▶ _GOAL OF THE EXERCISE_:
Scan the entries below, and for each line that includes the word "neighbours", make a copy.

▶ _Stored items_:
First-principles data

WVZrC2 (space group R3m)
functional: PET-OMAD-S (machine-learned potential)
remark: without LO-TO splitting
highest zone-center phonon frequency: 674 cm-1

WTiNb2Ta2N6 (space group P-6)
functional: PBE
density: 10.66 g/cm³
mean distance to the nearest neighbour: 2.075 Å
lattice constant a: 5.192 Å
lattice constant c: 5.763 Å
mean distance from the Ti site to its 6 nearest neighbours: 2.140 Å

CoMnSc12Te4 (space group P-62m)
functional: SevenNet-l3i5 (machine-learned potential)
volume: 22 Å³/atom

LiYOSe (space group P3m1)
functional: PBE
volume: 19 Å³/atom

Ni2FeMn (space group Pmmm), +2% biaxial strain parallel to (100)
functional: PBE
lattice constant a: 2.590 Å
lattice constant b: 3.500 Å
lattice constant c: 5.361 Å
density: 7.796 g/cm³
mean distance to the nearest neighbour: 2.549 Å
shortest distance from Mn to its first shell of neighbours: 2.572 Å

AlGaInN3 (space group P3m1), under biaxial strain of -2.25% in the (0001) plane, other dimensions fixed
functional: LDA
mean electron effective mass: 0.15 m_e

ordered Ge0.25Si0.75 (space group Pmn21), -1.5% biaxial strain parallel to (010)
functional: HSE06@PBE
calculated smallest direct gap: 0.898 eV

CeScSi-type TiGdGe, -1% biaxial strain parallel to (001)
functional: PBEsol
density of states within about 0.2 eV of the Fermi level: 0.935 states/eV per atom
spin polarisation near the Fermi level: -11.09 %
largest spin moment on one atom: 7.027 μB
energy relative to the unstrained cell: 2.523 meV/atom
mean in-plane stress, positive in tension: -1.669 GPa

NiMo (space group Pm-3m), on the lattice of NiFe
functional: PBE
density of states within about 0.2 eV of the Fermi level: 1.356 states/eV per atom
mean Fermi velocity: 3.742 10⁵ m/s
largest spin moment on one atom: 0.000 μB

ordered In0.5Al0.5Sb (space group F-43m)
functional: PBEsol
lattice constant a: 12.67 Å
density: 5.033 g/cm³
mean distance to the nearest neighbour: 2.712 Å
shortest distance from In to another atom: 2.762 Å

In4Ag (space group P-6m2)
functional: PBEsol
formation energy: 0.0 eV/atom

ordered InP0.5As0.5 (space group P-4m2)
functional: PBE
lowest optical phonon at the zone centre (negative if imaginary): 58.12 cm⁻¹

SiC (space group P-6m2)
functional: rev-vdW-DF2
remark: doubtful
hole mass (harmonic mean over directions): 0.726 m_e
measured: SiC (α, P63mc): hole mass = 1 m_e (weighted average)

GaCuOSe (space group Pmm2), at 2 GPa
functional: PBE+D4
density of states within about 0.2 eV of the Fermi level: 0.493 states/eV per atom

ordered Sc0.5Al0.5N (space group R-3m), +2% biaxial strain parallel to (11-20)
functional: PW91
calculated band gap: 0.9 eV

B6NSb5 (space group P3m1)
functional: LDA
lowest optical phonon at the zone centre (negative if imaginary): -312.8 cm⁻¹

MoS2, 2D form, +3% uniaxial strain along the shortest lattice vector
functional: HSE06
electron affinity: 4.2 eV

ZrHfN2O (space group Cm), +3% biaxial strain parallel to (010)
functional: PBEsol
volume: 12 Å³/atom

AlIrRuTi (space group P4mm), +1.5% strain applied along the [001] axis
functional: PBEsol
lattice constant a: 3.030 Å
lattice constant c: 6.068 Å
density: 10.97 g/cm³
mean distance to the nearest neighbour: 2.607 Å
shortest distance from Ir to its first shell of neighbours: 2.637 Å
longest distance from Ir to its first shell of neighbours: 3.039 Å

ordered Ga0.5Al0.5Bi (space group Pmc21)
functional: rSCAN
remark: doubtful
density of states within about 0.2 eV of the Fermi level: 0.021 states/eV per atom

CaZnO2 (space group P-4m2), +1.5% biaxial strain in the (001) plane
functional: MACE-MPA-0+D3(BJ) (machine-learned potential)
lowest optical phonon at the zone centre (negative if imaginary): 165.2 cm⁻¹

AuCdIn8 (space group C222)
functional: SevenNet-l3i5 (machine-learned potential)
remark: without LO-TO splitting
highest zone-center phonon frequency: 127 cm-1

TaWS4 (space group P-6m2), +1.5% biaxial strain in the (0001) plane
functional: LDA
volume: 18 Å³/atom

ZrSiC2 (space group P63mc), -2% biaxial strain parallel to (0001)
functional: PBEsol
mean electron effective mass: 0.43 m_e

▶ _ANSWER TO THIS TASK_:
mean distance from the Ti site to its 6 nearest neighbours: 2.140 Å
shortest distance from Mn to its first shell of neighbours: 2.572 Å
shortest distance from Ir to its first shell of neighbours: 2.637 Å
longest distance from Ir to its first shell of neighbours: 3.039 Å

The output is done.